[Exercise prompt]: Return every line of the data below that includes the string "level".

____

formula; functional; shortest film–substrate distance [Å]
FeRh(110)/Sb2Te2Se(0001) junction; ML-r2SCAN+rVV10; 2.64
Mo5Si3(101)/Mo(111) junction; ML-r2SCAN+rVV10; 2.43
PdAs2(110)/ferroelectric orthorhombic ZrO2(100) junction; ML-r2SCAN+rVV10; 1.90
Mg(0001)/Mo3Ga(111) junction; ML-r2SCAN+rVV10; 2.68
KBr(100)/Au(111) junction; ML-r2SCAN+rVV10; 2.98
hexagonal GaN(0001)A/SnS(100) junction; ML-r2SCAN+rVV10; 2.04
I-42d CuGaS2(101) on Fdd2 Sr3P4(010); ML-r2SCAN+rVV10; 2.18
P63/mmc CuScO2(11-20) on P42/mnm TiO2(100), fit 2; ML-r2SCAN+rVV10; 1.91
BiOI(001)/Te2O5(001) junction; ML-r2SCAN+rVV10; 3.25
Cu6Sn5(100)/Mg3BN3(10-12) junction; ML-r2SCAN+rVV10; 1.91
R-3m LiPb(01-12) on Fm-3m LiF(100); ML-r2SCAN+rVV10; 2.38
Cu2SiSe3(010)/RbCl(110) junction; ML-r2SCAN+rVV10; 2.13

Output of a DFT surrogate for possibly hypothetical materials (not calculations):

Within ML-r2SCAN+rVV10, amorphous As66Ca23P9Pt2 oxide (remark: a learned potential made the glass) is found to have a density of 3.9 g cm⁻³.
Si₂₇Ge₁₁Te₆₂ glass was studied in ML-r2SCAN with HSE06's shift (remark: a learned potential made the glass; this method failed a lab check), where its predicted Tauc bandgap E_g equals 1.0 eV.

Be3Ir/ZrO2, with 4.5 interfacial O atoms per nm² by ML-r²SCAN (remark: a learned potential made the glass) → work of separation W_sep without relaxation 4.28 J m⁻²
Ru6Cu8Be15 [Fm-3m] by ML-r2SCAN, quasi-harmonic to first order → mean linear thermal expansion coefficient at room temperature from r2SCAN 9.7 ×10⁻⁶ K⁻¹
Au2SnMoS6 [Imm2], v_Mo center, at the chemical potential limit most favorable to the defect by ML-r2SCAN+rVV10 with HSE06 band edges (remark: further charges may be stable) → defect formation energy E^f for a mid-gap Fermi level 2.30 eV
La2V2Ge3 [Immm] by ML-r²SCAN → plasma energy 1.51 eV
S7Se [R3m] by ML-vdW-DF-cx → predicted bandgap 1.71 eV
In3WN2 [Pnnn] by ML-r²SCAN → ρ(300 K) 26.1 micro-ohm cm
1L SnS on a Nb2CS2 electrode by ML-r2SCAN+rVV10 → ideal work of separation (unrelaxed) 0.41 J m⁻²
ZnAu2F8 [P2_1/c], Ag_Zn center by ML-r2SCAN with HSE06 band edges (remark: further charges may be stable) → (+/0) thermodynamic transition level above the valence band edge 0.80 eV
Ni2Si contact to AlN(10-10) by ML-r2SCAN with HSE06 band edges (remark: this method failed a lab check) → Schottky barrier Φ_n 2.71 eV
hexagonal BeO(10-10)/double perovskite Ca3WO6(001) heterostructure by ML-r2SCAN+rVV10 with HSE06 band edges → VBM of BeO relative to Ca3WO6 -0.27 eV
Ni3As [Cmcm], (001) slab by ML-r²SCAN → workfunction 4.73 eV
Ba3Ga2SnSi [Imm2] by ML-r²SCAN → predicted bandgap 0.00 eV
amorphous Al48Si38Sr14 oxynitride with 36% N by ML-r²SCAN (remark: a learned potential made the glass) → formation energy per atom -2.37 eV atom⁻¹
cubic calcium fluoride, S_F center by ML-DD-RSH-CAM (remark: further charges may be stable) → (0/−) thermodynamic transition level above the valence band edge 7.16 eV
LiAlB14 [Imma], (112) slab, from the bulk band edges by ML-r²SCAN → ionization energy 5.24 eV
InSb2Te [P-3m1] by ML-r²SCAN → predicted bandgap 0.00 eV
LaCrAl5 [P4/mmm], (001) surface by ML-r²SCAN → workfunction 3.20 eV
monoclinic ZrSe3(001) on top of orthorhombic CaSO4(010) by ML-r2SCAN+rVV10 (remark: this method failed a lab check) → interfacial work of separation 0.26 J m⁻²
amorphous Al66Mg23Lu11 oxide by ML-r2SCAN+rVV10 (remark: a learned potential made the glass) → formation energy per atom -3.24 eV atom⁻¹
crystalline V3Ta/ZrO2 by ML-r²SCAN (remark: a learned potential made the glass; this method failed a lab check) → metal gate effective work function 3.65 eV
Sc4PdGa3 [P3] by ML-r²SCAN → plasma energy 2.12 eV
Ni3B contact to SiGe(001) by ML-r²SCAN → γ_int 0.38 J m⁻²
non-crystalline ZnSnMgOx (Zn:Sn:Mg = 56:30:14) by ML-r²SCAN (remark: a learned potential made the glass) → dielectric constant κ (static) 13.7
manganese distannide [I2_13] by ML-GGA-PBEsol → ρ(300 K) 82 micro-ohm cm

____

[Completed exercise]:
Au2SnMoS6 [Imm2], v_Mo center, at the chemical potential limit most favorable to the defect by ML-r2SCAN+rVV10 with HSE06 band edges (remark: further charges may be stable) → defect formation energy E^f for a mid-gap Fermi level 2.30 eV
ZnAu2F8 [P2_1/c], Ag_Zn center by ML-r2SCAN with HSE06 band edges (remark: further charges may be stable) → (+/0) thermodynamic transition level above the valence band edge 0.80 eV
cubic calcium fluoride, S_F center by ML-DD-RSH-CAM (remark: further charges may be stable) → (0/−) thermodynamic transition level above the valence band edge 7.16 eV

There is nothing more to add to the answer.